Set down all of the data again, character for character.

> Data for this exercise:
▬▬▬

Within DFT (PBE), tetragonal HfO₈TiZr₂ [P4̄m2, no. 115] (at 16 GPa) is found to have a lattice constant a of 3.496 Å, a lattice constant c of 10.12 Å, a density of 7.211 g/cm³, a mean distance to the nearest neighbour of 2.022 Å, a shortest distance from Zr to its first shell of neighbours of 2.032 Å and a longest distance from Zr to its first shell of neighbours of 2.043 Å.
Within DFT (PBEsol), orthorhombic MgO₄SnZn [Imma, no. 74] (remark: doubtful) is found to have a hole mass (harmonic mean over directions) of 2.198 m_e.
NaCl [Fm-3m] (on the lattice of NaBr) was studied in DFT (PBEsol), where its mean electronic relative permittivity equals 2.426, its long-wavelength refractive index (mean over directions) equals 1.558 and its birefringence (extraordinary less ordinary index) equals 0.000. Experiment gives unstrained NaCl (Fm-3m) an electronic permittivity of 2.35 and a refractive index of 1.5 (at 2500 nm).
Within optB86b-vdW, ThAu2Al2 [P4/nmm] is found to have a formation energy of -0.73 eV/atom.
1. NbW(010) [Amm2], 11.2 Å thick layer: SevenNet-l3i5 (machine-learned potential) surface energy σ 3.22 J m⁻²
2. IrCuIn<sub>4</sub> [Fmmm]: r2SCAN meta-GGA near-Fermi-level density of states (DOS, window half-width ≈ 0.4 eV) 0.494 states/eV per atom
3. CaHfIr [P4/nmm], (100) surface, 6.7 Å film: vdW-DF-C09 near-Fermi-level density of states (DOS, window half-width ≈ 0.2 eV) 1.030 states/eV per atom
4. Fr<sub>4</sub>Mg<sub>2</sub>Se<sub>3</sub>S [Cm]: PET-MAD-S 1.6 (machine-learned potential) ω<sub>max</sub>(Γ) of the simulation cell 342.2 cm⁻¹, mixing enthalpy with respect to Ibam Fr<sub>2</sub>MgS<sub>2</sub> and Ibam Fr<sub>2</sub>MgSe<sub>2</sub> -4.451 meV per atom
5. PtAl<sub>4</sub>Si(10-10) [R-3m], 6.1 Å thick layer: MACE-MPA-0 (machine-learned potential) surface energy σ 1.16 J m⁻²
6. Ba<sub>6</sub>RhSb<sub>2</sub> [P31m], neutral native antimony interstitial (Sb<sub>i</sub>), 27-atom host supercell, chemical potentials taken from the elemental phases: MACE-MPA-0 (machine-learned potential) E<sub>form</sub> -1.81 eV
7. TaSn<sub>2</sub>S<sub>3</sub>Se<sub>3</sub> [P3m1]: r2SCAN+D3(BJ) a 3.641 Å, c-axis lattice parameter 18.25 Å
8. In3AlAsSb3 [P3m1], neutral As-on-Sb antisite (site 1 of 3), 32-atom cell, from the pure elements: MACE-MPA-0 (machine-learned potential) E<sub>form</sub> -0.27 eV
9. Y<sub>4</sub>GeSnSe<sub>2</sub> [I-4m2], neutral germanium vacancy (V<sub>Ge</sub>), 32-atom simulation cell: BLYP near-Fermi-level density of states (DOS, window half-width ≈ 0.4 eV) 0.312 states/eV per atom
10. Hf<sub>4</sub>Sb<sub>2</sub>AsP [P-3m1], neutral arsenic antisite on the phosphorus site (As<sub>P</sub>), 32-atom simulation cell: r2SCAN meta-GGA near-Fermi-level density of states (DOS, window half-width ≈ 0.4 eV) 0.247 states/eV per atom
11. B20 PtAl [P213]: DFT (PBEsol) mean atomic volume 14.5 Å^3/atom
12. Ti<sub>4</sub>Co<sub>16</sub>Cu<sub>3</sub>Ni [P-43m]: PET-OMat-S (machine-learned potential) bulk modulus B<sub>0</sub> 163 GPa
13. Ta<sub>3</sub>NbV<sub>2</sub>C<sub>6</sub> [P4mm]: optB86b-vdW near-Fermi-level density of states (DOS, window half-width ≈ 0.4 eV) 0.465 states/eV per atom
14. Ta<sub>3</sub>In, (110)-oriented film, around 7 angstroms thick, outermost indium swapped out for cadmium: DFT (PBEsol) workfunction 4.77 eV
15. Co2Ni3As2 [Ibam], (110) surface, 10.0 Å film: PET-OMat-S (machine-learned potential) surface energy σ 1.32 J m⁻²
16. HfSTe [P3m1], isolated sheet, 1L: HSE06+D3(BJ) calculated lowest direct band-gap energy E<sub>dir</sub> 1.223 eV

▬▬▬

> Response to this task:
Within DFT (PBE), tetragonal HfO₈TiZr₂ [P4̄m2, no. 115] (at 16 GPa) is found to have a lattice constant a of 3.496 Å, a lattice constant c of 10.12 Å, a density of 7.211 g/cm³, a mean distance to the nearest neighbour of 2.022 Å, a shortest distance from Zr to its first shell of neighbours of 2.032 Å and a longest distance from Zr to its first shell of neighbours of 2.043 Å.
Within DFT (PBEsol), orthorhombic MgO₄SnZn [Imma, no. 74] (remark: doubtful) is found to have a hole mass (harmonic mean over directions) of 2.198 m_e.
NaCl [Fm-3m] (on the lattice of NaBr) was studied in DFT (PBEsol), where its mean electronic relative permittivity equals 2.426, its long-wavelength refractive index (mean over directions) equals 1.558 and its birefringence (extraordinary less ordinary index) equals 0.000. Experiment gives unstrained NaCl (Fm-3m) an electronic permittivity of 2.35 and a refractive index of 1.5 (at 2500 nm).
Within optB86b-vdW, ThAu2Al2 [P4/nmm] is found to have a formation energy of -0.73 eV/atom.
1. NbW(010) [Amm2], 11.2 Å thick layer: SevenNet-l3i5 (machine-learned potential) surface energy σ 3.22 J m⁻²
2. IrCuIn<sub>4</sub> [Fmmm]: r2SCAN meta-GGA near-Fermi-level density of states (DOS, window half-width ≈ 0.4 eV) 0.494 states/eV per atom
3. CaHfIr [P4/nmm], (100) surface, 6.7 Å film: vdW-DF-C09 near-Fermi-level density of states (DOS, window half-width ≈ 0.2 eV) 1.030 states/eV per atom
4. Fr<sub>4</sub>Mg<sub>2</sub>Se<sub>3</sub>S [Cm]: PET-MAD-S 1.6 (machine-learned potential) ω<sub>max</sub>(Γ) of the simulation cell 342.2 cm⁻¹, mixing enthalpy with respect to Ibam Fr<sub>2</sub>MgS<sub>2</sub> and Ibam Fr<sub>2</sub>MgSe<sub>2</sub> -4.451 meV per atom
5. PtAl<sub>4</sub>Si(10-10) [R-3m], 6.1 Å thick layer: MACE-MPA-0 (machine-learned potential) surface energy σ 1.16 J m⁻²
6. Ba<sub>6</sub>RhSb<sub>2</sub> [P31m], neutral native antimony interstitial (Sb<sub>i</sub>), 27-atom host supercell, chemical potentials taken from the elemental phases: MACE-MPA-0 (machine-learned potential) E<sub>form</sub> -1.81 eV
7. TaSn<sub>2</sub>S<sub>3</sub>Se<sub>3</sub> [P3m1]: r2SCAN+D3(BJ) a 3.641 Å, c-axis lattice parameter 18.25 Å
8. In3AlAsSb3 [P3m1], neutral As-on-Sb antisite (site 1 of 3), 32-atom cell, from the pure elements: MACE-MPA-0 (machine-learned potential) E<sub>form</sub> -0.27 eV
9. Y<sub>4</sub>GeSnSe<sub>2</sub> [I-4m2], neutral germanium vacancy (V<sub>Ge</sub>), 32-atom simulation cell: BLYP near-Fermi-level density of states (DOS, window half-width ≈ 0.4 eV) 0.312 states/eV per atom
10. Hf<sub>4</sub>Sb<sub>2</sub>AsP [P-3m1], neutral arsenic antisite on the phosphorus site (As<sub>P</sub>), 32-atom simulation cell: r2SCAN meta-GGA near-Fermi-level density of states (DOS, window half-width ≈ 0.4 eV) 0.247 states/eV per atom
11. B20 PtAl [P213]: DFT (PBEsol) mean atomic volume 14.5 Å^3/atom
12. Ti<sub>4</sub>Co<sub>16</sub>Cu<sub>3</sub>Ni [P-43m]: PET-OMat-S (machine-learned potential) bulk modulus B<sub>0</sub> 163 GPa
13. Ta<sub>3</sub>NbV<sub>2</sub>C<sub>6</sub> [P4mm]: optB86b-vdW near-Fermi-level density of states (DOS, window half-width ≈ 0.4 eV) 0.465 states/eV per atom
14. Ta<sub>3</sub>In, (110)-oriented film, around 7 angstroms thick, outermost indium swapped out for cadmium: DFT (PBEsol) workfunction 4.77 eV
15. Co2Ni3As2 [Ibam], (110) surface, 10.0 Å film: PET-OMat-S (machine-learned potential) surface energy σ 1.32 J m⁻²
16. HfSTe [P3m1], isolated sheet, 1L: HSE06+D3(BJ) calculated lowest direct band-gap energy E<sub>dir</sub> 1.223 eV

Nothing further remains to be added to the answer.